DIRECTIONS FOR THIS TASK »
Exactly as written, copy the lines that run from the start of the data below to the line containing "Y4ZnGe3 [P4/mmm] by", both ends included.

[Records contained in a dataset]
*** Begin section ***

Calculated properties

NaInGa2S4 [I4/m] by MS1 (remark: doubtful: the cell and its end members may not have kept one structure) -> energy of mixing from InGaS2 and NaGaS2 in the I4/mcm structure 74.09 meV/atom
CdGa4As4Se [R3m] by PBEsol (remark: without LO-TO splitting) -> highest zone-center phonon frequency 267 cm⁻¹
Be2SnSiAs4 [I-4], +0.8% biaxial strain in the (110) plane by HISS -> calculated smallest direct gap 1.900 eV, energy relative to the unstrained cell 1.507 meV/atom, mean in-plane stress, positive in tension 1.474 GPa
WRh3 [P63/mmc] by BEEF-vdW -> formation energy -0.26 eV per atom
RuSn2 [I4/mcm], +1.6% (100) biaxial strain, out-of-plane dimension fixed by r2SCAN -> lowest optical phonon at the zone centre (negative if imaginary) 73.88 cm⁻¹
Y4ZnGe3 [P4/mmm] by rSCAN -> density of states within about 0.2 eV of the Fermi level 0.684 states/eV per atom
γ′-Ni3Al, uniaxial [001] strain of +2%, laterally clamped by revTPSS -> net magnetic moment 0.20 μB per atom [observed: unstrained Ni3Al (Pm-3m): saturation moment per atom = 0.0563 μB (magnetization measurement)]
Ga5AlP4As2 [P3m1] by PBEsol (remark: doubtful) -> mean electronic relative permittivity 13.73, long-wavelength refractive index (mean over directions) 3.706
ordered Hg0.5Cd0.5Se0.5Te0.5 [I212121] by HSE06 -> calculated band gap 0.56 eV
Sr4ZnIn [P4/mmm] by PBEsol -> resistivity at 300 K 35.0 μΩ cm
ordered In0.5Ga0.5As0.75Sb0.25 [P3m1], +0.5% equibiaxial strain in (0001) by LDA -> energy relative to the unstrained cell 0.517 meV/atom, mean in-plane stress, positive in tension 0.615 GPa
SrRh2Zn [R-3m] by PBEsol -> resistivity at 300 K 42.4 μΩ cm
Cs2NaZnF6 [Fm-3m], 4 GPa by vdW-DF-C09 -> lowest optical phonon at the zone centre (negative if imaginary) 91.80 cm⁻¹
ordered Ge0.5Sn0.5O2 [Cmmm] by rigid-ion Morse (force field) -> volume 10.6 Å³ per atom
Cu3UO4 [I4/mmm] by PBEsol (remark: without LO-TO splitting) -> highest zone-center phonon frequency 494 cm⁻¹
Rb2PbF2Cl2 [I4/mmm] by SevenNet-l3i5 (machine-learned potential) (remark: without LO-TO splitting) -> highest zone-center phonon frequency 188 cm⁻¹
InYAl4 [P-3m1] by PET-OMat-S (machine-learned potential) -> shear modulus (Hill average) 12.83 GPa, Young's modulus (Hill average) 36.01 GPa, elastic constant C11 91.69 GPa, elastic constant C12 42.43 GPa, elastic constant C13 43.68 GPa, elastic constant C33 118.6 GPa
Al7P2As5 [R3m] by PBEsol -> mean electron effective mass 0.31 electron masses
SrNiGa3 [I4mm] by PBEsol+DMFT -> largest lasting moment of a d shell in the paramagnet 0.057 μB, largest instantaneous moment of a d shell 0.965 μB, mass enhancement of the quasiparticles 1.102
LaNiGa [C2/m] by r2SCAN -> electron-phonon coupling constant λ 0.778, electrons' mean free path at 300 K 2.862 nm
ordered Ga0.75Al0.25P0.25Sb0.75 [Cm], +2% (010) biaxial strain, out-of-plane dimension fixed by PET-OMat-S (machine-learned potential) (remark: without LO-TO splitting) -> highest zone-center phonon frequency 347 cm⁻¹
MnSeTe [P3m1] by r2SCAN+rVV10 -> calculated band gap 0.00 eV
TiZrGe [Pmm2] by PBEsol -> formation energy -0.66 eV per atom
ZrTe [I41md] by r2SCAN (remark: without LO-TO splitting) -> highest zone-center phonon frequency 207 cm⁻¹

DFT results

| Compound | Space group | System | Theory | Remark | Result |
|---|---|---|---|---|---|
| zinc oxide | - | Sn–vacancy complex (Sn(Zn)–V(Zn)), charge +2, spin 1, about Cs symmetry, nucleus: Zn with 4 O at 1.94 to 2.01 Å, 2.01 Å from the atom with the most spin, mean of 2 alike | DD-PBE0 on HSE06 geometries | - | ⁶⁷Zn quadrupolar coupling constant C_Q 18.3 MHz; N↑ − N↓ in the atom's Voronoi cell 0.007 electrons |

*** End section ***

ANSWER BOX »
Calculated properties

NaInGa2S4 [I4/m] by MS1 (remark: doubtful: the cell and its end members may not have kept one structure) -> energy of mixing from InGaS2 and NaGaS2 in the I4/mcm structure 74.09 meV/atom
CdGa4As4Se [R3m] by PBEsol (remark: without LO-TO splitting) -> highest zone-center phonon frequency 267 cm⁻¹
Be2SnSiAs4 [I-4], +0.8% biaxial strain in the (110) plane by HISS -> calculated smallest direct gap 1.900 eV, energy relative to the unstrained cell 1.507 meV/atom, mean in-plane stress, positive in tension 1.474 GPa
WRh3 [P63/mmc] by BEEF-vdW -> formation energy -0.26 eV per atom
RuSn2 [I4/mcm], +1.6% (100) biaxial strain, out-of-plane dimension fixed by r2SCAN -> lowest optical phonon at the zone centre (negative if imaginary) 73.88 cm⁻¹
Y4ZnGe3 [P4/mmm] by rSCAN -> density of states within about 0.2 eV of the Fermi level 0.684 states/eV per atom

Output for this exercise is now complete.